• Exercise description: Copy exactly the lines of the material below that run from the one containing "CdSnSe [P3m1] by" through the one containing "A: The formation energy is -2.58 eV/atom.". Copy no other lines.

START Data for processing

* ordered Ba0.5Sr0.5F (space group C2/m): GGA-PBEsol average volume per atom 27.5 Å³ per atom
* ordered Na2Se0.5S0.5 (space group P4/mmm): PET-OMat-S (machine-learned potential) average volume per atom 25.2 Å³ per atom
* NbW3RuC5 (space group P3m1): GGA-PBEsol average volume per atom 10.3 Å³ per atom
* Ca2Ni3Au intermetallic (space group R-3m): r²SCAN average volume per atom 16.5 Å³ per atom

Computed values

NaMnCl3 [R-3], +1.5% biaxial strain in the (11-20) plane by DFT-PBEsol → net magnetization 1.00 μB/atom
Pt2CuAl [I4/mmm, No. 139] by DFT-HSE06 → computed band gap 0.00 eV
BaPd2Al3 [P6/mmm] by BLYP (remark: doubtful: it relaxed to a cell whose proportions differ from the given one's by over 8%) → mean atomic volume 21.7 Å3/atom
Ru2Ni3Ag [P4/mmm] by DFT-PBEsol → mean atomic volume 12.4 Å3/atom
MoS3 [Imma, No. 74], +2% biaxial strain in the (001) plane by GFN1-xTB (tight binding) (remark: without LO-TO splitting) → highest optical phonon frequency at Γ 407 1/cm
ordered In0.8Ga0.2As0.8Sb0.2 [I-4m2, No. 119], +0.75% biaxial strain in the (001) plane by PET-OMAD-S (machine-learned potential) → ΔE vs. the undeformed cell 0.643 meV per atom, average of the two in-plane principal stresses (tension taken as positive) 0.476 GPa
Ga2Al2BP5 [R3m, No. 160] by DFT-r2SCAN → heat of formation -0.44 eV/atom
CdSnSe [P3m1] by HISS → lowest q = 0 optical phonon frequency ν_opt (minus sign if imaginary) 47.13 1/cm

Simulation summary

Task: estimate the r2SCAN+rVV10 result for monoclinic Cs2PuBr4Cl2 in C2/m.
Answer: formation energy -2.05 eV/atom

Task: estimate the r2SCAN+U result for BaFeMo2O8 in C2/m.
Answer: formation energy -2.23 eV/atom

Task: estimate the r2SCAN result for Ba2NiIr3Sn4 in P-4m2.
Answer: formation energy -0.44 eV/atom

Task: estimate the r2SCAN result for monoclinic CuAu4Ge in C2/m.
Answer: formation energy 0.08 eV/atom

Q: What does r2SCAN+rVV10 give for monoclinic caesium hexachlorotantalate (CsTaCl6) in C2/c?
A: The formation energy is -1.93 eV/atom.
Measurements on CsTaCl6 (phase not stated) find a formation enthalpy of -1410 kJ/mol (single crystal, 298 K).

Q: What does r2SCAN give for monoclinic RbLuP2O7 in P2_1/c?
A: The formation energy is -2.90 eV/atom.

Q: What does r2SCAN give for monoclinic PbBi2F8 in C2/m?
A: The formation energy is -2.58 eV/atom.

Task: estimate the r2SCAN result for LaPt5Sb in R-3.
Answer: formation energy -0.79 eV/atom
Crystal & Space group & System & Method & a [Å] & avg. dopant–NN distance (4 neighbors) [Å] & Relative variation of the volume per atom [%] \\
\hline
SnGe & F-43m & Al substituting for Sn, 12.5% Al & GGA-PBEsol & 6.056 & 2.502 & -2.592 \\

| Sr2CeNb2N6 | I4/mmm | - | a learned potential, on slabs that it relaxed and DFT didn't | area-weighted surface energy of the Wulff shape (MLIP-relaxed slabs, no DFT relaxation) 1.23 J/m^2; Wulff area fraction of the main facet family from slabs relaxed with a machine-learning potential but not with DFT 40 %; flatness of the Wulff construction from slabs optimized with a machine-learned interatomic potential and not with DFT 1.609; elongation of the Wulff construction from slabs optimized with a machine learning interatomic potential but not with DFT 1; equilibrium morphology sphericity (slabs optimised by ML potential, not by DFT) 0.88 |
| Mn<sub>6</sub>Fe<sub>7</sub> | C2/m | - | a learned potential, on slabs that it relaxed and DFT didn't | area-weighted surface energy of the Wulff shape (MLIP-relaxed slabs, no DFT relaxation) 2.451 J/m^2; Wulff area fraction of the main facet family from slabs relaxed with a machine-learning potential but not with DFT 11 %; flatness of the Wulff construction from slabs optimized with a machine-learned interatomic potential and not with DFT 1.02; elongation of the Wulff construction from slabs optimized with a machine learning interatomic potential but not with DFT 1.01; equilibrium morphology sphericity (slabs optimised by ML potential, not by DFT) 0.96 |
| La<sub>3</sub>YO<sub>6</sub> | R-3 | - | a learned potential, on slabs that it relaxed and DFT didn't | area-weighted surface energy of the Wulff shape (MLIP-relaxed slabs, no DFT relaxation) 1.24 J/m^2; Wulff area fraction of the main facet family from slabs relaxed with a machine-learning potential but not with DFT 27 %; flatness of the Wulff construction from slabs optimized with a machine-learned interatomic potential and not with DFT 1.06; elongation of the Wulff construction from slabs optimized with a machine learning interatomic potential but not with DFT 1; equilibrium morphology sphericity (slabs optimised by ML potential, not by DFT) 0.94 |
| AgGaCr4S8 | F-43m | - | a learned potential, on slabs that it relaxed and DFT didn't | area-weighted surface energy of the Wulff shape (MLIP-relaxed slabs, no DFT relaxation) 0.85 J/m^2; Wulff area fraction of the main facet family from slabs relaxed with a machine-learning potential but not with DFT 60 %; flatness of the Wulff construction from slabs optimized with a machine-learned interatomic potential and not with DFT 1; elongation of the Wulff construction from slabs optimized with a machine learning interatomic potential but not with DFT 1; equilibrium morphology sphericity (slabs optimised by ML potential, not by DFT) 0.94 |
| Hf<sub>2</sub>TiO<sub>6</sub> | P4<sub>2</sub>/mnm | - | a learned potential, on slabs that it relaxed and DFT didn't | area-weighted surface energy of the Wulff shape (MLIP-relaxed slabs, no DFT relaxation) 1.32 J/m^2; Wulff area fraction of the main facet family from slabs relaxed with a machine-learning potential but not with DFT 55 %; flatness of the Wulff construction from slabs optimized with a machine-learned interatomic potential and not with DFT 1; elongation of the Wulff construction from slabs optimized with a machine learning interatomic potential but not with DFT 1.42; equilibrium morphology sphericity (slabs optimised by ML potential, not by DFT) 0.89 |
| CuCdAlTe3 | Cm | - | a learned potential, on slabs that it relaxed and DFT didn't | area-weighted surface energy of the Wulff shape (MLIP-relaxed slabs, no DFT relaxation) 0.49 J/m^2; Wulff area fraction of the main facet family from slabs relaxed with a machine-learning potential but not with DFT 35 %; flatness of the Wulff construction from slabs optimized with a machine-learned interatomic potential and not with DFT 1.09; elongation of the Wulff construction from slabs optimized with a machine learning interatomic potential but not with DFT 1.11; equilibrium morphology sphericity (slabs optimised by ML potential, not by DFT) 0.92 |
| K<sub>2</sub>NaFeO<sub>3</sub> | P-1 | - | a learned potential, on slabs that it relaxed and DFT didn't | area-weighted surface energy of the Wulff shape (MLIP-relaxed slabs, no DFT relaxation) 0.57 J/m^2; Wulff area fraction of the main facet family from slabs relaxed with a machine-learning potential but not with DFT 24 %; flatness of the Wulff construction from slabs optimized with a machine-learned interatomic potential and not with DFT 1.51; elongation of the Wulff construction from slabs optimized with a machine learning interatomic potential but not with DFT 1.1; equilibrium morphology sphericity (slabs optimised by ML potential, not by DFT) 0.87 |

END Data for processing

• Answer box:
CdSnSe [P3m1] by HISS → lowest q = 0 optical phonon frequency ν_opt (minus sign if imaginary) 47.13 1/cm

Simulation summary

Task: estimate the r2SCAN+rVV10 result for monoclinic Cs2PuBr4Cl2 in C2/m.
Answer: formation energy -2.05 eV/atom

Task: estimate the r2SCAN+U result for BaFeMo2O8 in C2/m.
Answer: formation energy -2.23 eV/atom

Task: estimate the r2SCAN result for Ba2NiIr3Sn4 in P-4m2.
Answer: formation energy -0.44 eV/atom

Task: estimate the r2SCAN result for monoclinic CuAu4Ge in C2/m.
Answer: formation energy 0.08 eV/atom

Q: What does r2SCAN+rVV10 give for monoclinic caesium hexachlorotantalate (CsTaCl6) in C2/c?
A: The formation energy is -1.93 eV/atom.
Measurements on CsTaCl6 (phase not stated) find a formation enthalpy of -1410 kJ/mol (single crystal, 298 K).

Q: What does r2SCAN give for monoclinic RbLuP2O7 in P2_1/c?
A: The formation energy is -2.90 eV/atom.

Q: What does r2SCAN give for monoclinic PbBi2F8 in C2/m?
A: The formation energy is -2.58 eV/atom.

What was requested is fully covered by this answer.